Task description: Among the entries below, only the lines starting at the one with "Task: estimate the r2SCAN result for Y5Ga2Ge2" and ending at the one with "Task: estimate the r2SCAN+rVV10 result for C10H16BrN2S4Sb", both included, are to be printed exactly.

Data for review:

DFT results

r2SCAN+rVV10 predicts that CsMnThS3 (Cmcm) has an average Bader charge of Cs of 0.82 e, an average Bader charge of Mn of 0.93 e, an average Bader charge of Th of 2.19 e and an average Bader charge of S of -1.31 e.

First-principles data

Formula & Space group & Method & Remark & Mixing energy relative to Hf3N4 and Ge3N4 in the I-43d structure [meV/atom] \\
\hline
HfGe5N8 & I-4 & r2SCAN+D3(BJ) & doubtful: the cell and its end members may not have kept one structure & 85.04 \\
tetragonal HfGe2N4 & I-42d & MS-PBEl & doubtful: the cell and its end members may not have kept one structure & 74.09 \\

Q: What does r2SCAN+rVV10 give for TlCuUTe3 [Cmcm]?
A: The magnetization M is 0.33 μB/atom.

Q: What does r2SCAN+rVV10 give for InSbTe3 [Pnma]?
A: The In 5s electron count per atom (filled states) is 1.1, the occupied In 5s band center relative to the valence band maximum is -5.85 eV, the In 5p electron count per atom (filled states) is 1.7, the Sb 5s electron count per atom (filled states) is 1.9, the occupied Sb 5s band center relative to the valence band maximum is -8.59 eV and the Sb 5p electron count per atom (filled states) is 2.7.

Task: estimate the r2SCAN+rVV10 result for C9H13ClO4 [P21].
Answer: m*_h,b 17 m0 and m*_h,∥c 27 m0

Task: estimate the r2SCAN result for SrMgCu2Ge2 [P-3m1].
Answer: mean net atomic charge of Sr from Bader analysis 1.36 e, mean net atomic charge of Mg from Bader analysis 1.62 e, mean net atomic charge of Cu from Bader analysis -0.50 e and mean net atomic charge of Ge from Bader analysis -0.99 e

Task: estimate the r2SCAN result for Y5Ga2Ge2 [Cmce].
Answer: heat of formation -0.83 eV per atom

Task: estimate the r2SCAN+rVV10 result for C12H11Cl2N5O2 [P-1].
Answer: N 2p electron count per atom (filled states) 3.4, occupied N 2p band center relative to the valence band maximum -4.40 eV, Cl 3p electron count per atom (filled states) 5.0 and occupied Cl 3p band center relative to the valence band maximum -3.14 eV

Q: What does r2SCAN shifted to the HSE06 gap+SOC give for Rb3Pb2I2Br5 [I4/mmm]?
A: The long-wavelength refractive index is 2.08, the ion-clamped dielectric constant is 4.34, the n at 589 nm is 2.26, the static electronic birefringence is 0.018, the optical anisotropy Δn (589 nm) is 0.053 and the direct absorption edge (α = 1 μm⁻¹) is 1.55 eV.

Q: What does r2SCAN give for Ta3Al2Si4 [C2]?
A: The imaginary part of the dielectric constant due to interband transitions at 0.5 eV is 28, the imaginary part of the dielectric constant due to interband transitions at 0.75 eV is 23, the imaginary part of the dielectric constant due to interband transitions at 1 eV is 27, the imaginary part of the dielectric constant due to interband transitions at 1.25 eV is 24, the imaginary part of the dielectric constant due to interband transitions at 1.5 eV is 20 and the imaginary part of the dielectric constant due to interband transitions at 2 eV is 17.

Task: estimate the r2SCAN result for TlPu(AsO4)2 [C2/m].
Answer: magnetic moment on the plutonium atom 2.77 μB

Task: estimate the r2SCAN result for BaAg2BS4 [I-42m].
Answer: nearest-neighbour B–S distance 1.93 angstrom, nearest-neighbour Ag–S distance 2.57 angstrom and nearest-neighbour Ba–S distance 3.19 angstrom

Task: estimate the r2SCAN+rVV10 result for C10H16BrN2S4Sb [P-1].
Answer: Sb-site V_zz -18.0 ×10²¹ V/m², Sb-site field-gradient asymmetry parameter 0.11, Sb quadrupolar coupling constant C_Q (absolute value) 236 MHz, highest ν_NQR(Sb) 70.7 MHz, Br-site V_zz 23.8 ×10²¹ V/m² and Br-site field-gradient asymmetry parameter 0.06

Q: What does r2SCAN+rVV10 shifted to the HSE06 gap give for Ba6Sb3P [P21/c]?
A: The index of refraction at 5° to the a-axis for a wavelength of 589 nm is 3.62, the principal refractive index at 589 nm (axis nearly normal to the ab plane) is 3.82 and the index of refraction for b-polarized light (589 nm) is 3.88.

Q: What does r2SCAN give for MgPd3Au2 [P-62m]?
A: The Pd quadrupolar coupling constant C_Q (absolute value) is 18.2 MHz and the highest ν_NQR(Pd) is 5.41 MHz.

Task: estimate the r2SCAN result for Zr2Ir2In [P4/mbm].
Answer: resistivity–mean free path product along the worst axis 18.5 ×10⁻¹⁶ Ω m²

Q: What does HSE06 give for Li(NH3)B3H8 [Cc]?
A: The computed band gap is 7.40 eV.

Q: What does r2SCAN give for Cu10Mn2Fe3Sn5S20 [I222]?
A: The ΔE to next VB (same spin) is 0.00 eV.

DFT results

single N-for-O substitution in a low-density model of amorphous InGaZnO$_4$ at 4.75 g/cm³, O site, original bond lengths 1.83 Å (Ga), 2.10 Å (In), 2.21 Å (In)
functional: HSE06 (relaxed in HSE06)
remark: a learned potential made the glass; not checked against measurements, and a related check on crystals missed; one site in one model
correlation energy U: 1.13 eV

Ga replacing Hf near the interface of an amorphous HfO$_2$ layer on amorphous InGaZn$_4$O$_7$, a-HfO$_2$ side, 6.1 Å from interface 1, site with 7 O nearest neighbors
functional: DFT-HSE06
remark: one site in one model; includes a wider rearrangement of the stack; this method missed its lab check
disproportionation energy U_eff for 2 D^q → D^(q+1) + D^(q−1), q = 0: -0.82 eV

a Si dangling bond (backed by two C and one N) near the interface of nitrided SiO2 on 4H-SiC(11-20), 0.7 Å into the 4H-SiC from interface 1
functional: DFT-r2SCAN
remark: one site in one model; the same calculation in HSE06 failed its lab check
disproportionation energy U_eff for 2 D^q → D^(q+1) + D^(q−1), q = 0: 1.45 eV

interstitial H near the interface of monoclinic HfO2(001) on amorphous SiO2, 1.5 Å into the amorphous SiO2 from interface 1, bonded to 1 O at charge +1, bonded to 1 Hf + 1 Si at charge -1
functional: DFT-HSE06
remark: one site in one model; the H stays a proton, with its electrons on the stack's own atoms; this method missed its lab check
disproportionation energy U_eff for 2 D^q → D^(q+1) + D^(q−1), q = 0: -2.44 eV

amorphous indium gallium oxide (In:Ga = 2:1) with self-trapped holes forming a peroxide defect of charge +2, on atoms within a few Å of an O site at the VBM, initially bonded to Ga (1.86 Å), Ga (1.87 Å) and In (2.15 Å)
functional: DFT-HSE06
remark: a learned potential made the glass; not checked against measurements, and a related check on crystals missed; a single hole may be bound too weakly; one site in one model; includes a lasting rearrangement of the glass
correlation energy U: -0.86 eV

interstitial H near the a-Al$_2$O$_3$/a-In$_3$GaZn$_2$O$_8$ interface, depth of 0.2 Å in amorphous Al$_2$O$_3$ from interface 2, 1 O neighbor(s) in charge state +1, 1 Ga neighbor(s) in charge state -1
functional: HISS
remark: one site in one model; the H stays a proton, with its electrons on the stack's own atoms; its depth differs with its charge; the same calculation in HSE06 missed its lab check
disproportionation energy U_eff for 2 D^q → D^(q+1) + D^(q−1), q = 0: -2.58 eV

a-Ga$_2$O$_3$ with interstitial O, at the position where it settles into a peroxide moiety at charge 0, one O bridging Ga atoms at 1.86 and 2.16 Å, the other bridging Ga atoms at 1.90 and 2.16 Å
functional: DD-PBE0
remark: a learned potential made the glass; not checked against measurements, and a related check on crystals missed; a single hole may be bound too weakly; one site in one model
correlation energy U: -1.40 eV

nitrogen-on-oxygen substitutional defect in amorphous indium-gallium-zinc oxide (In:Ga:Zn molar ratio of 5:1:6), first coordination shell of the O site before defect formation: Zn 1.97 Å, In 2.05 Å, In 2.12 Å, Zn 2.33 Å
functional: DFT-r2SCAN
remark: a learned potential made the glass; not checked against measurements, and a related check on crystals missed; a single hole may be bound too weakly; one site in one model
correlation energy U: 0.06 eV

interstitial O in amorphous In-Ga-Zn oxide (In:Ga:Zn = 2:1:3), at a site where it rests at charge 0 as a peroxide ion, with O bonded to Zn at 1.90 Å, Zn at 2.05 Å, and O bonded to Zn at 2.08 Å, Zn at 2.12 Å, In at 2.14 Å
functional: DFT-r2SCAN
remark: a learned potential made the glass; not checked against measurements, and a related check on crystals missed; a single hole may be bound too weakly; one site in one model
correlation energy U: -0.10 eV

N dopant at the O site of amorphous In-Ga-O with cation ratio In:Ga = 1:2, O site, original bond lengths 1.78 Å (Ga), 2.05 Å (In), 2.12 Å (In)
functional: DFT-r2SCAN
remark: a learned potential made the glass; not checked against measurements, and a related check on crystals missed; a single hole may be bound too weakly; one site in one model; includes a lasting rearrangement of the glass; the holes would rather be in the valence band
correlation energy U: 1.58 eV

amorphous indium zinc oxide (In:Zn = 1:2 in atomic ratio) with interstitial oxygen, at a site where it rests at charge 0 as a peroxide ion, with O bonded to Zn at 1.95 Å, Zn at 2.30 Å, In at 2.31 Å, and O bonded to Zn at 1.93 Å, Zn at 2.11 Å, Zn at 2.41 Å
functional: DD-PBE0
remark: a learned potential made the glass; not checked against measurements, and a related check on crystals missed; a single hole may be bound too weakly; one site in one model
correlation energy U: -0.56 eV

Si dangling bond back-bonded to three Si atoms near the interface of a Si(001)/SiO$_2$/La-doped HfO$_2$ stack, 0.7 Å into the silicon from its upper (001) interface with SiO$_2$ (interface 1)
functional: DFT-r2SCAN
remark: one site in one model; the same calculation in HSE06 failed its lab check
disproportionation energy U_eff for 2 D^q → D^(q+1) + D^(q−1), q = 0: 0.74 eV

interstitial O in amorphous In-Ga-Zn oxide (In:Ga:Zn = 5:1:3), at a site where it rests at charge 0 as a peroxide ion, with O bonded to In at 2.15 Å, In at 2.15 Å, Ga at 2.33 Å, and O bonded to Ga at 1.91 Å, In at 2.51 Å
functional: HISS
remark: a learned potential made the glass; not checked against measurements, and a related check on crystals missed; a single hole may be bound too weakly; one site in one model
correlation energy U: -0.69 eV

amorphous indium gallium oxide (In:Ga = 1:5 in atomic ratio) with interstitial oxygen, at a site where it rests at charge 0 as a peroxide ion, with O bonded to Ga at 1.96 Å, Ga at 1.98 Å, and O bonded to In at 2.06 Å, In at 2.26 Å
functional: DFT-HSE06
remark: a learned potential made the glass; not checked against measurements, and a related check on crystals missed; a single hole may be bound too weakly; one site in one model
correlation energy U: -0.84 eV

interstitial H near the interface of SiO2 on Si0.5Ge0.5(001) strained to Si, 5.6 Å into the amorphous SiO2 from interface 1, bonded to 1 O at charge +1, bonded to 1 Si at charge -1
functional: DFT-HSE06
remark: one site in one model; its depth differs with its charge; this method missed its lab check
disproportionation energy U_eff for 2 D^q → D^(q+1) + D^(q−1), q = 0: -1.31 eV

an O vacancy near the interface of amorphous SiO2 on amorphous InGaZnO4 (model 2), 4.2 Å into the amorphous InGaZnO4 from interface 1, at a site bonded to 3 Ga
functional: HISS
remark: one site in one model; includes a wider rearrangement of the stack; not converged with the cell's size; a lower structure may be missing; the same calculation in HSE06 missed its lab check
disproportionation energy U_eff for 2 D^q → D^(q+1) + D^(q−1), q = +1: -1.19 eV

interstitial H near the interface of amorphous Al2O3 on amorphous InGa3Zn2O8, 1.3 Å into the amorphous InGa3Zn2O8 from interface 2, bonded to 1 O at charge +1, bonded to 1 Ga + 1 In at charge -1
functional: DFT-r2SCAN
remark: one site in one model; not converged with the cell's size; its depth differs with its charge; the same calculation in HSE06 missed its lab check
disproportionation energy U_eff for 2 D^q → D^(q+1) + D^(q−1), q = 0: -3.33 eV

nitrogen-on-oxygen substitutional defect in amorphous indium-gallium-zinc oxide (In:Ga:Zn molar ratio of 2:1:2), O site originally coordinated by Zn (2.01 Å) and three In (2.08, 2.19 and 2.24 Å)
functional: DFT-r2SCAN
remark: a learned potential made the glass; not checked against measurements, and a related check on crystals missed; a single hole may be bound too weakly; one site in one model
correlation energy U: -0.31 eV

N on O's site in amorphous In-Ga oxide (In:Ga = 3:1), mean over 3 sites with 1 In + 2 Ga around the replaced O
functional: DFT-HSE06
remark: a learned potential made the glass; not checked against measurements, and a related check on crystals missed; a single hole may be bound too weakly
correlation energy U: -0.57 eV

nitrogen-on-oxygen substitutional defect in amorphous indium-gallium-zinc oxide (In:Ga:Zn molar ratio of 10:1:1), site-averaged value
functional: DD-PBE0
remark: a learned potential made the glass; not checked against measurements, and a related check on crystals missed; a single hole may be bound too weakly
correlation energy U: 0.03 eV

N on O's site in amorphous In-Ga-Zn oxide (In:Ga:Zn = 3:1:2), at an O site originally bonded to In at 2.07 Å, In at 2.13 Å, In at 2.15 Å
functional: DFT-HSE06
remark: a learned potential made the glass; not checked against measurements, and a related check on crystals missed; a single hole may be bound too weakly; one site in one model; includes a lasting rearrangement of the glass
correlation energy U: 0.94 eV

nitrogen-on-oxygen substitutional defect in amorphous indium-gallium-zinc oxide (In:Ga:Zn molar ratio of 2:3:1), at the oxygen site bound to gallium at 1.85 and 2.02 Å and to indium at 2.09 Å before defect formation
functional: DFT-r2SCAN
remark: a learned potential made the glass; not checked against measurements, and a related check on crystals missed; a single hole may be bound too weakly; one site in one model; includes a lasting rearrangement of the glass
correlation energy U: -0.03 eV

interstitial H near the interface of Si3N4 on the polar faces of Al0.25Ga0.75N, 5.8 Å into the Al0.25Ga0.75N from interface 2, the N face, (000-1), of Al0.25Ga0.75N against Si3N4, bonded to 1 N at charge +1, bonded to 3 Al at charge -1
functional: TASK
remark: one site in one model; the H stays a proton, with its electrons on the stack's own atoms; its depth differs with its charge; the same calculation in HSE06 missed its lab check
disproportionation energy U_eff for 2 D^q → D^(q+1) + D^(q−1), q = 0: -3.10 eV

missing O atom near the interface of amorphous HfO$_2$ with amorphous InGaZnO$_4$, 2.7 Å from interface 1 in a-InGaZnO$_4$, coordinated by 1 Ga, 1 In and 1 Zn
functional: DFT-HSE06
remark: one site in one model; a lower structure may be missing; this method missed its lab check
disproportionation energy U_eff for 2 D^q → D^(q+1) + D^(q−1), q = +1: -0.54 eV

missing O atom near the interface of amorphous HfO$_2$ with amorphous Al$_2$O$_3$, 0.5 Å deep in the a-Al$_2$O$_3$ layer measured from interface 2, bonded to 2 Al and 1 Hf
functional: DFT-HSE06
remark: one site in one model; a nearby site is lower; a lower state of another sort isn't counted; not converged with the cell's size; a lower structure may be missing; this method missed its lab check
disproportionation energy U_eff for 2 D^q → D^(q+1) + D^(q−1), q = +1: -0.21 eV

interstitial H near the Si(001)/SiO$_2$ interface, 7.1 Å deep in the Si from interface 1, bonds to 2 Si at charge +1 vs. 1 Si at charge -1
functional: DFT-r2SCAN
remark: one site in one model; its depth differs with its charge; the same calculation in HSE06 missed its lab check
disproportionation energy U_eff for 2 D^q → D^(q+1) + D^(q−1), q = 0: -0.09 eV

interstitial O near the a-Al$_2$O$_3$/a-InGaZnO$_4$ interface, 2.3 Å into the amorphous Al2O3 from interface 1, bonded to 1 Al + 1 In + 1 O at charge +1, bonded to 2 Al + 1 In at charge -2
functional: HISS
remark: one site in one model; includes a wider rearrangement of the stack; the defect moves or rebonds away from this site; not converged with the cell's size; the same calculation in HSE06 missed its lab check
disproportionation energy U_eff for 2 D^q → D^(q+1) + D^(q−1), q = 0: 0.81 eV
disproportionation energy U_eff for 2 D^q → D^(q+1) + D^(q−1), q = -1: -0.59 eV

nitrogen-on-oxygen substitutional defect in In$_2$O$_3$ (amorphous), O site originally coordinated by four In atoms at 2.12, 2.13, 2.26 and 2.36 Å
functional: DFT-HSE06
remark: a learned potential made the glass; not checked against measurements, and a related check on crystals missed; a single hole may be bound too weakly; one site in one model
correlation energy U: -0.33 eV

interstitial O$_2$ in amorphous In-Zn-O (In:Zn = 1:3), site beside a cavity, triplet O$_2$ when q = 0, no metal–O bond at either end
functional: DFT-HSE06
remark: a learned potential made the glass; not checked against measurements, and a related check on crystals missed; one site in one model
correlation energy U: -0.07 eV

N on O's site in amorphous In-Ga-Zn oxide (In:Ga:Zn = 3:1:1), at an O site originally bonded to Ga at 1.85 Å, Ga at 1.95 Å, In at 2.16 Å
functional: HISS
remark: a learned potential made the glass; not checked against measurements, and a related check on crystals missed; a single hole may be bound too weakly; one site in one model
correlation energy U: 0.49 eV

self-trapped holes (a peroxide at charge +2) in amorphous In-Ga-Zn oxide (In:Ga:Zn = 4:1:1), on atoms within a few Å of an O site at the top of the valence band, originally bonded to Ga at 1.83 Å, Zn at 1.94 Å, Zn at 2.10 Å, In at 2.17 Å
functional: HSE06 (relaxed in HSE06)
remark: a learned potential made the glass; not checked against measurements, and a related check on crystals missed; one site in one model; includes a lasting rearrangement of the glass; a lower form of another sort isn't counted
correlation energy U: -0.94 eV

As dangling bond with one As, one Ga and one In back-bond near the Al$_2$O$_3$/As-terminated In$_{0.5}$Ga$_{0.5}$As(001) interface, interface 1 (Al$_2$O$_3$ on the upper As-terminated In$_{0.5}$Ga$_{0.5}$As(001) face), 0.9 Å into the In$_{0.5}$Ga$_{0.5}$As
functional: DFT-r2SCAN
remark: one site in one model; a lower electronic state wasn't relaxed; the carrier is trapped on other atoms nearby; the same calculation in HSE06 failed its lab check on Si and SiC
disproportionation energy U_eff for 2 D^q → D^(q+1) + D^(q−1), q = 0: 0.37 eV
| crystal | space group | case | functional | calculated band gap [eV] |
|---|---|---|---|---|
| Ti2Hf3N5 | Immm, #71 | - | PW91 | 0.0 |
| Na3Cl2Br | P-6m2, #187 | (0001) biaxial strain, ε = +1.5% | GGA-PBEsol | 3.9 |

Result below:
Task: estimate the r2SCAN result for Y5Ga2Ge2 [Cmce].
Answer: heat of formation -0.83 eV per atom

Task: estimate the r2SCAN+rVV10 result for C12H11Cl2N5O2 [P-1].
Answer: N 2p electron count per atom (filled states) 3.4, occupied N 2p band center relative to the valence band maximum -4.40 eV, Cl 3p electron count per atom (filled states) 5.0 and occupied Cl 3p band center relative to the valence band maximum -3.14 eV

Q: What does r2SCAN shifted to the HSE06 gap+SOC give for Rb3Pb2I2Br5 [I4/mmm]?
A: The long-wavelength refractive index is 2.08, the ion-clamped dielectric constant is 4.34, the n at 589 nm is 2.26, the static electronic birefringence is 0.018, the optical anisotropy Δn (589 nm) is 0.053 and the direct absorption edge (α = 1 μm⁻¹) is 1.55 eV.

Q: What does r2SCAN give for Ta3Al2Si4 [C2]?
A: The imaginary part of the dielectric constant due to interband transitions at 0.5 eV is 28, the imaginary part of the dielectric constant due to interband transitions at 0.75 eV is 23, the imaginary part of the dielectric constant due to interband transitions at 1 eV is 27, the imaginary part of the dielectric constant due to interband transitions at 1.25 eV is 24, the imaginary part of the dielectric constant due to interband transitions at 1.5 eV is 20 and the imaginary part of the dielectric constant due to interband transitions at 2 eV is 17.

Task: estimate the r2SCAN result for TlPu(AsO4)2 [C2/m].
Answer: magnetic moment on the plutonium atom 2.77 μB

Task: estimate the r2SCAN result for BaAg2BS4 [I-42m].
Answer: nearest-neighbour B–S distance 1.93 angstrom, nearest-neighbour Ag–S distance 2.57 angstrom and nearest-neighbour Ba–S distance 3.19 angstrom

Task: estimate the r2SCAN+rVV10 result for C10H16BrN2S4Sb [P-1].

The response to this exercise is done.